* Work task *
Exactly the lines from the opening of the data through the line containing "Hf 7.511 5.376 16.526" should be reproduced, please, with nothing added.

___ Source material ___

Relaxed structures: amorphous SiO2/HfO2 with an oxide layer of 75% Al and 25% Th

Each slab has the added oxide between SiO2 below and HfO2 above. Learned potentials melted, quenched and relaxed it. DFT then relaxed only its middle, for up to 12 steps.

A slab (Al6Hf24O109Si24Th2), relaxed in r2SCAN:
165
Lattice="10.5 0 0 0 10.5 0 0 0 29" pbc="T T F"
O 2.996 5.014 5.117
O 5.366 3.873 5.518
O 5.246 6.572 5.458
Si 4.455 5.193 5.82
O 0.257 4.085 6.082
O 7.318 8.254 6.053
Si 1.819 4.564 6.185
O 7.016 1.911 6.257
O 10.146 8.079 6.407
Si 5.887 7.631 6.543
O 3.101 0.407 6.638
O 2.465 3.141 6.706
Si 5.922 2.995 6.778
O 1.563 6.036 6.848
O 4.772 8.794 6.795
Si 8.675 8.676 6.89
O 8.685 10.321 6.939
O 2.119 8.527 7.224
Si 8.118 1.306 7.291
Si 0.922 7.451 7.287
Si 3.167 1.871 7.386
O 9.255 2.443 7.402
Si 3.418 9.474 7.371
O 4.739 2.2 7.534
Si 10.026 3.853 7.535
O 4.248 5.209 7.478
O 6.521 4.073 7.869
O 9.201 5.213 7.935
O 6.17 6.789 7.916
O 8.483 7.932 8.316
Si 5.619 5.339 8.388
O 7.323 1.287 8.705
O 0.644 3.569 8.689
O 2.486 1.594 8.842
Si 9.276 6.598 8.834
O 0.328 7.123 8.781
O 3.622 9.763 8.974
Si 3.411 0.63 9.828
Si 6.497 0.867 10.05
O 5.583 5.23 10.009
O 4.914 1.217 10.066
O 8.415 6.319 10.118
Si 0.429 3.359 10.329
O 6.752 9.838 10.494
O 9.693 2.344 10.612
O 10.353 4.76 10.99
O 2.601 0.503 11.223
O 7.174 1.782 11.226
O 1.713 2.948 11.21
Si 8.989 5.498 11.373
Si 6.187 5.349 11.518
Si 8.701 1.728 11.732
O 7.683 4.636 11.774
O 9.227 0.211 12.037
O 6.497 6.903 11.963
Si 2.276 1.773 12.244
O 9.381 6.858 12.214
Th 7.693 8.91 12.234
O 3.973 8.008 12.631
O 5.175 4.994 12.716
O 3.674 2.154 12.934
O 1.429 7.665 12.943
O 8.717 2.455 13.211
O 1.149 1.421 13.367
Si 10.433 7.287 13.382
Si 2.766 8.306 13.594
Hf 5.256 6.769 13.727
O 6.241 8.48 13.918
O 9.656 8.546 13.993
O 0.034 5.869 14.141
O 7.655 10.43 14.11
Th 9.935 0.366 14.4
Al 4.601 1.898 14.357
O 2.336 9.629 14.404
O 6.245 2.397 14.534
Si 7.829 2.649 14.62
O 3.519 7.34 14.909
Al 6.25 9.85 15.007
O 4.686 0.229 15.054
O 7.955 4.188 15.135
O 6.115 6.285 15.532
O 8.751 1.796 15.647
Si 0.557 5.702 15.635
O 3.387 2.257 15.658
O 1.464 4.426 15.827
Hf 2.69 0.276 16.049
O 1.402 7.048 16.05
Si 2.901 7.525 16.412
O 0.662 10.023 16.439
Hf 7.511 5.376 16.526
O 9.72 5.809 16.562
O 6.369 9.245 16.638
Al 2.318 3.211 16.661
O 3.279 9.015 17.005
O 1.45 1.814 17.346
O 3.478 6.703 17.709
O 5.8 4.589 17.771
O 3.925 0.816 17.976
O 3.331 3.798 18.015
O 6.414 1.077 18.092
O 8.957 7.857 18.082
Hf 10.373 9.416 18.178
Hf 5.371 9.742 18.154
O 9.537 0.887 18.339
O 8.339 4.759 18.348
Hf 5.224 2.705 18.444
O 0.94 7.653 18.39
O 0.551 4.089 18.503
Al 4.945 5.997 18.463
Al 0.151 2.307 18.629
Hf 10.207 5.963 18.58
O 6.11 7.274 18.741
O 1.439 9.763 19.444
Hf 7.909 0.931 19.548
Hf 2.729 0.733 19.643
Hf 2.528 7.665 19.594
Hf 2.302 4.15 19.715
Hf 7.782 7.933 19.661
O 6.733 9.692 19.669
O 6.773 2.827 19.768
O 1.432 2.259 19.933
Al 8.092 4.011 19.9
O 4.006 5.915 20.011
O 1.411 5.955 19.988
O 3.941 9.394 19.97
O 4.055 2.502 20.099
O 9.284 2.651 20.053
O 9.193 9.527 20.079
O 9.023 6.109 20.198
O 2.819 0.776 21.741
O 8.07 0.776 21.73
O 2.82 4.254 21.739
O 8.071 4.253 21.731
O 2.833 7.764 21.736
O 8.084 7.764 21.726
O 0.1 0.766 21.936
O 5.348 0.766 21.935
O 0.1 4.26 21.937
O 5.349 4.26 21.935
O 0.111 7.763 21.927
O 5.359 7.764 21.924
Hf 4.232 2.513 22.227
Hf 9.483 2.512 22.22
Hf 4.244 6.012 22.218
Hf 9.496 6.011 22.213
Hf 4.243 9.514 22.219
Hf 9.496 9.513 22.211
Hf 1.574 0.764 23.327
Hf 6.827 0.765 23.319
Hf 1.575 4.259 23.326
Hf 6.827 4.259 23.319
Hf 1.581 7.761 23.32
Hf 6.833 7.762 23.311
O 0.426 2.512 23.75
O 2.87 2.515 23.708
O 5.679 2.514 23.748
O 8.12 2.514 23.699
O 0.437 6.016 23.744
O 2.878 6.012 23.69
O 5.688 6.017 23.74
O 8.128 6.011 23.682
O 0.436 9.509 23.743
O 2.877 9.515 23.692
O 5.689 9.511 23.741
O 8.129 9.516 23.68

A slab (Al6Hf24O109Si24Th2), relaxed in r2SCAN:
165
Lattice="10.5 0 0 0 10.5 0 0 0 29" pbc="T T F"
O 10.183 8.895 5.257
O 0.717 1.18 5.481
O 9.416 6.224 5.529
O 10.373 3.712 5.606
O 7.665 4.291 5.878
O 4.187 0.811 5.975
O 5.076 3.48 6.02
Si 9.2 7.764 6.023
Si 0.645 10.102 5.952
O 7.568 8.087 6.077
O 2.205 9.547 6.108
O 2.51 2.918 6.157
Si 9.216 4.729 6.182
Si 0.905 2.618 6.283
O 4.89 8.663 6.43
Si 3.995 2.358 6.549
Si 6.223 4.49 6.626
O 5.842 6.102 6.588
Si 3.746 9.859 6.649
Si 6.169 7.696 6.886
O 10.27 10.38 7.286
O 9.73 7.758 7.558
O 9.373 4.705 7.812
O 0.59 2.769 7.903
O 4.166 2.169 8.169
O 6.368 3.982 8.154
Si 9.988 9.17 8.3
O 3.679 10.112 8.269
O 6.127 0.39 8.451
O 6.428 7.874 8.509
Si 10.389 3.931 8.825
Si 4.596 0.791 8.932
O 0.977 9.071 8.92
O 8.571 9.499 8.977
O 1.111 4.878 9.267
Si 7.389 0.017 9.432
Si 6.263 4.365 9.707
O 7.085 5.72 9.822
O 8.264 1.244 9.977
Si 6.721 7.27 10.016
O 9.633 3.395 10.134
O 4.738 4.469 10.269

___

* Output of the task *
Relaxed structures: amorphous SiO2/HfO2 with an oxide layer of 75% Al and 25% Th

Each slab has the added oxide between SiO2 below and HfO2 above. Learned potentials melted, quenched and relaxed it. DFT then relaxed only its middle, for up to 12 steps.

A slab (Al6Hf24O109Si24Th2), relaxed in r2SCAN:
165
Lattice="10.5 0 0 0 10.5 0 0 0 29" pbc="T T F"
O 2.996 5.014 5.117
O 5.366 3.873 5.518
O 5.246 6.572 5.458
Si 4.455 5.193 5.82
O 0.257 4.085 6.082
O 7.318 8.254 6.053
Si 1.819 4.564 6.185
O 7.016 1.911 6.257
O 10.146 8.079 6.407
Si 5.887 7.631 6.543
O 3.101 0.407 6.638
O 2.465 3.141 6.706
Si 5.922 2.995 6.778
O 1.563 6.036 6.848
O 4.772 8.794 6.795
Si 8.675 8.676 6.89
O 8.685 10.321 6.939
O 2.119 8.527 7.224
Si 8.118 1.306 7.291
Si 0.922 7.451 7.287
Si 3.167 1.871 7.386
O 9.255 2.443 7.402
Si 3.418 9.474 7.371
O 4.739 2.2 7.534
Si 10.026 3.853 7.535
O 4.248 5.209 7.478
O 6.521 4.073 7.869
O 9.201 5.213 7.935
O 6.17 6.789 7.916
O 8.483 7.932 8.316
Si 5.619 5.339 8.388
O 7.323 1.287 8.705
O 0.644 3.569 8.689
O 2.486 1.594 8.842
Si 9.276 6.598 8.834
O 0.328 7.123 8.781
O 3.622 9.763 8.974
Si 3.411 0.63 9.828
Si 6.497 0.867 10.05
O 5.583 5.23 10.009
O 4.914 1.217 10.066
O 8.415 6.319 10.118
Si 0.429 3.359 10.329
O 6.752 9.838 10.494
O 9.693 2.344 10.612
O 10.353 4.76 10.99
O 2.601 0.503 11.223
O 7.174 1.782 11.226
O 1.713 2.948 11.21
Si 8.989 5.498 11.373
Si 6.187 5.349 11.518
Si 8.701 1.728 11.732
O 7.683 4.636 11.774
O 9.227 0.211 12.037
O 6.497 6.903 11.963
Si 2.276 1.773 12.244
O 9.381 6.858 12.214
Th 7.693 8.91 12.234
O 3.973 8.008 12.631
O 5.175 4.994 12.716
O 3.674 2.154 12.934
O 1.429 7.665 12.943
O 8.717 2.455 13.211
O 1.149 1.421 13.367
Si 10.433 7.287 13.382
Si 2.766 8.306 13.594
Hf 5.256 6.769 13.727
O 6.241 8.48 13.918
O 9.656 8.546 13.993
O 0.034 5.869 14.141
O 7.655 10.43 14.11
Th 9.935 0.366 14.4
Al 4.601 1.898 14.357
O 2.336 9.629 14.404
O 6.245 2.397 14.534
Si 7.829 2.649 14.62
O 3.519 7.34 14.909
Al 6.25 9.85 15.007
O 4.686 0.229 15.054
O 7.955 4.188 15.135
O 6.115 6.285 15.532
O 8.751 1.796 15.647
Si 0.557 5.702 15.635
O 3.387 2.257 15.658
O 1.464 4.426 15.827
Hf 2.69 0.276 16.049
O 1.402 7.048 16.05
Si 2.901 7.525 16.412
O 0.662 10.023 16.439
Hf 7.511 5.376 16.526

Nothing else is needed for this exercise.